** ACTION ITEM **
Copy out each line below that has the word "within" in it.

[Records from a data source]
===============

Task: estimate the rVV10 result for Nb5Cr(010) surface (Cmmm, no. 65) (20.0 Å film) (remark: doubtful: the k-mesh, or the interpolation on it, may be too coarse).
Answer: work function 4.73 eV

Task: estimate the DFT (r2SCAN) result for Ta4Co5(100) surface (I4/mmm, no. 139) (16.0 Å film).
Answer: work function 3.99 eV

Task: estimate the hybrid DFT (HSE06) result for TiTa6W5(001) surface (Immm, no. 71) (6.8 Å film).
Answer: work function 4.97 eV

Task: estimate the DFT-PBEsol result for a (100) surface slab of SrPd4Si4 (about 8 Å thick (on the ordered crystal's own axes), with Cu for the outermost Pd).
Answer: work function 4.33 eV

Q: What does DFT-PBEsol give for Sc3Zn4Al2(001) surface (C2/m, no. 12) (7.3 Å film)?
A: The work function is 3.92 eV.

Task: estimate the hybrid DFT (HSE06) result for a (010) surface slab of Zr3Pt3ZnAl2 (about 12 Å thick ({10-10} on the underlying hexagonal axes), with Pd for the outermost Pt).
Answer: work function 3.79 eV

Task: estimate the DFT (LDA) result for an antimony-on-tin substitution (Sb_Sn) in a sheet of NbSn2S6 (1 in 8).
Answer: work function 6.36 eV

Task: estimate the DFT-PBEsol result for Mn3C2(0001) surface (R-3c, no. 167) (8.8 Å film).
Answer: work function 5.34 eV

Task: estimate the DFT (r2SCAN) result for FeAs4(001) surface (C2/m, no. 12) (9.3 Å film).
Answer: work function 4.98 eV

Task: estimate the N12 result for Y8IrZn2(110) surface (C2/m, no. 12) (9.6 Å film).
Answer: work function 2.80 eV

Task: estimate the r2SCAN+D3(BJ)+SOC result for an atomically thin sheet of Bi5SbS3Te6 (Cm, no. 8) (2 layers) (remark: doubtful).
Answer: work function 4.88 eV

Task: estimate the DFT (r2SCAN) result for KAgF5(100) surface (C2/m, no. 12) (8.5 Å film).
Answer: work function 8.91 eV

r2SCAN gives Cu2AuAl (Pmmn) a wavelength at the reflectance minimum of 450 nm and a R at the reflectance dip of 39 %.
r2SCAN predicts that Zn4NiBa (Immm) has a reflectance at a wavelength of 450 nm of 52 %, a reflectance at a wavelength of 550 nm of 56 %, a reflectance at a wavelength of 633 nm of 60 % and a reflectance at a wavelength of 650 nm of 60 %.
r²SCAN+rVV10 predicts that C12H19N5O2 (P-1) has a 2p orbital population per N atom (occupied states) of 3.2 and a DOS-weighted average of E − E_VBM over occupied N 2p states of -5.01 eV.
r²SCAN+rVV10 predicts that C8H10Cl2O2Ru (P-1) has a formation energy of -0.30 eV per atom.
r2SCAN gives AlAg4Ba (P-6m2) a bulk modulus B_0 of 64 GPa.
r2SCAN gives CaSi2 (P63mc) a reflectance at a wavelength of 450 nm of 48 %, a reflectance at a wavelength of 550 nm of 41 %, a reflectance at a wavelength of 633 nm of 40 % and a reflectance at a wavelength of 650 nm of 40 %.
r2SCAN predicts that MgRbPO4 (Pna21) has a mean Bader charge on rubidium atoms of 0.89 e, a mean Bader charge on magnesium atoms of 1.76 e, a mean Bader charge on phosphorus atoms of 3.89 e and a mean Bader charge on oxygen atoms of -1.64 e.
HSE06 gives IrIn3F (Cmmm) a computed E_g^SOC of 0.00 eV.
Calculated properties

Crystal & Theory & Result \\
\hline
the gas-phase addition WO2Cl2 + NH3 → W(NH2O)(OH)Cl2 & ωB97X-D3(BJ) & Hirshfeld charge of the tungsten atom in the product 0.53 e; Hirshfeld charge of the nitrogen atom in the product -0.08 e \\
gas-phase addition reaction of WO₂Cl₂ with H₂ giving WH(O)(OH)Cl₂ & ωB97X-D3(BJ) & Hirshfeld charge of the tungsten atom in the product 0.70 e \\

Calculated properties

stishovite (SiO2) (space group P42/mnm)
functional: PBE
lattice constant a: 4.238 Å
c-axis length: 2.691 Å
mass density: 4.130 g/cc
mean nearest-neighbour distance: 1.774 Å
measured: a = 4.173, c = 2.672 Å (stishovite, quenched from high pressure, X-ray diffraction), density = 4.29 g/cm³ (stishovite (rutile structure), 298 K)

Pb3Ge (space group C2/m)
functional: PBE
DOS within ~0.2 eV of E_F: 0.563 states/eV per atom

Hf9Re4Fe (space group P6_3/mmc)
functional: PBE
formation energy: -0.31 eV per atom

MnI2, two-dimensional crystal
functional: PBEsol
lattice constant a: 4.044 Å
unit-cell parameter b: 7.041 Å
mean nearest-neighbour distance: 2.846 Å
vertical distance between the top and bottom atoms: 3.260 Å
shortest center-to-vertex distance in the I coordination polyhedron: 2.846 Å
largest I–ligand distance in the first coordination shell: 2.866 Å

GaAlP2 (space group P-4m2), +1.6% uniaxial strain along [100], other dimensions held
functional: PBE
remark: without LO-TO splitting
top zone-centre optical mode: 418 cm^-1

Li13Sn5 (space group P-3m1)
functional: r²SCAN+SOC
remark: doubtful: it includes the strain energy of another functional's geometry
formation energy: -0.44 eV per atom

Pb2ZrTiO6 (space group P4/mmm)
functional: PBE
remark: doubtful: the differences between the cells may be largely numerical noise or rounding
electron effective mass: 0.80 m0

LuAgF4 (space group R-3m)
functional: PBE
remark: doubtful
volume: 15.0 Å³ per atom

DFT results

[HSE06] niningerite (magnesium sulfide), temperature: 300: component of the lattice thermal conductivity tensor along c at 300 K (DFT-HSE06, BTE) = 15.76 W/m-K
[HSE06] CsAgCuNbTe4 (Ama2), temperature: 300: component of the lattice thermal conductivity tensor along c at 300 K (DFT-HSE06, BTE) = 0.40 W/m-K
[HSE06] zinc-blende aluminum nitride, temperature: 300: component of the lattice thermal conductivity tensor along c at 300 K (DFT-HSE06, BTE) = 313.47 W/m-K; vs measured: AlN (hexagonal, P63mc): thermal conductivity 285 W/(m K)
[HSE06] calcite-type AlBO3 (R-3c), temperature: 300: component of the lattice thermal conductivity tensor along c at 300 K (DFT-HSE06, BTE) = 40.64 W/m-K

We ran r²SCAN+SOC on cubic Cu3V (Pm-3m) (on the lattice of VIr3) and found that its DOS within ~0.2 eV of E_F is 0.553 states/eV per atom, its maximum atom-resolved spin moment is 2.450 μ_B and its largest absolute orbital contribution to an atom's magnetic moment is 0.015 μ_B.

===============

** RESPONSE AREA **
DOS within ~0.2 eV of E_F: 0.563 states/eV per atom
We ran r²SCAN+SOC on cubic Cu3V (Pm-3m) (on the lattice of VIr3) and found that its DOS within ~0.2 eV of E_F is 0.553 states/eV per atom, its maximum atom-resolved spin moment is 2.450 μ_B and its largest absolute orbital contribution to an atom's magnetic moment is 0.015 μ_B.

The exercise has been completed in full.